**Work order:**
Your output must be a faithful copy of the listing underneath.

**Information provided:**
First-principles data

Compound & Symmetry & System & Theory & Density of states within about 0.2 eV of the Fermi energy [states/eV per atom] \\
\hline
TiRu3RhAl3 intermetallic & P4mm & (110) surface, 10.6 Å thick film & SG4 & 0.811 \\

**Task answer:**
First-principles data

Compound & Symmetry & System & Theory & Density of states within about 0.2 eV of the Fermi energy [states/eV per atom] \\
\hline
TiRu3RhAl3 intermetallic & P4mm & (110) surface, 10.6 Å thick film & SG4 & 0.811 \\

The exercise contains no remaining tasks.